» **What you have to do**:
Set down each entry below exactly as it stands.

» **Supplied records**:

{"formula": "Hf4TiC5", "sg": "Immm", "case": "+1.6% biaxial strain in the (100) plane", "xc": "r²SCAN", "volume [Å³/atom]": 12.3}
{"formula": "monoclinic Co₂Pt₂PdNi", "sg": "C2/m, no. 12", "case": "under biaxial strain of +0.5% in the (001) plane", "xc": "BLYP", "net moment [μB/atom]": 0.92}
{"formula": "rock-salt CaO", "sg": "Fm3̄m, no. 225", "xc": "DFT-LDA", "hole mass (harmonic mean over directions) [m_e]": 0.828}
{"formula": "monoclinic Al₃B₅As₈", "sg": "Pm, no. 6", "case": "under 1.5 GPa pressure", "xc": "PBE+D3(BJ)", "volume [Å³/atom]": 15.9}
{"formula": "MgAgAs-type ErNiSb", "case": "under biaxial strain of -2.25% in the (001) plane, other dimensions fixed", "xc": "GGA-PBEsol", "remark": "doubtful", "density of states within about 0.2 eV of the Fermi level [states/eV per atom]": 2.558, "energy relative to the unstrained cell [meV/atom]": 15.79}
{"formula": "WSe₂", "case": "sheet", "xc": "GGA-PBE", "ionization energy [eV]": 5.10}
{"formula": "Mg2GeSiO6", "sg": "Cc", "case": "+2.4% biaxial strain in the (010) plane, other dimensions held", "xc": "WC", "calculated band gap [eV]": 3.07}
{"formula": "orthorhombic PtGe", "case": "under biaxial strain of -1.2% in the (001) plane", "xc": "MACE-MPA-0 (machine-learned potential)", "energy relative to the unstrained cell [meV/atom]": 2.963, "mean in-plane stress, positive in tension [GPa]": -2.400}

» **Expected answer**:
{"formula": "Hf4TiC5", "sg": "Immm", "case": "+1.6% biaxial strain in the (100) plane", "xc": "r²SCAN", "volume [Å³/atom]": 12.3}
{"formula": "monoclinic Co₂Pt₂PdNi", "sg": "C2/m, no. 12", "case": "under biaxial strain of +0.5% in the (001) plane", "xc": "BLYP", "net moment [μB/atom]": 0.92}
{"formula": "rock-salt CaO", "sg": "Fm3̄m, no. 225", "xc": "DFT-LDA", "hole mass (harmonic mean over directions) [m_e]": 0.828}
{"formula": "monoclinic Al₃B₅As₈", "sg": "Pm, no. 6", "case": "under 1.5 GPa pressure", "xc": "PBE+D3(BJ)", "volume [Å³/atom]": 15.9}
{"formula": "MgAgAs-type ErNiSb", "case": "under biaxial strain of -2.25% in the (001) plane, other dimensions fixed", "xc": "GGA-PBEsol", "remark": "doubtful", "density of states within about 0.2 eV of the Fermi level [states/eV per atom]": 2.558, "energy relative to the unstrained cell [meV/atom]": 15.79}
{"formula": "WSe₂", "case": "sheet", "xc": "GGA-PBE", "ionization energy [eV]": 5.10}
{"formula": "Mg2GeSiO6", "sg": "Cc", "case": "+2.4% biaxial strain in the (010) plane, other dimensions held", "xc": "WC", "calculated band gap [eV]": 3.07}
{"formula": "orthorhombic PtGe", "case": "under biaxial strain of -1.2% in the (001) plane", "xc": "MACE-MPA-0 (machine-learned potential)", "energy relative to the unstrained cell [meV/atom]": 2.963, "mean in-plane stress, positive in tension [GPa]": -2.400}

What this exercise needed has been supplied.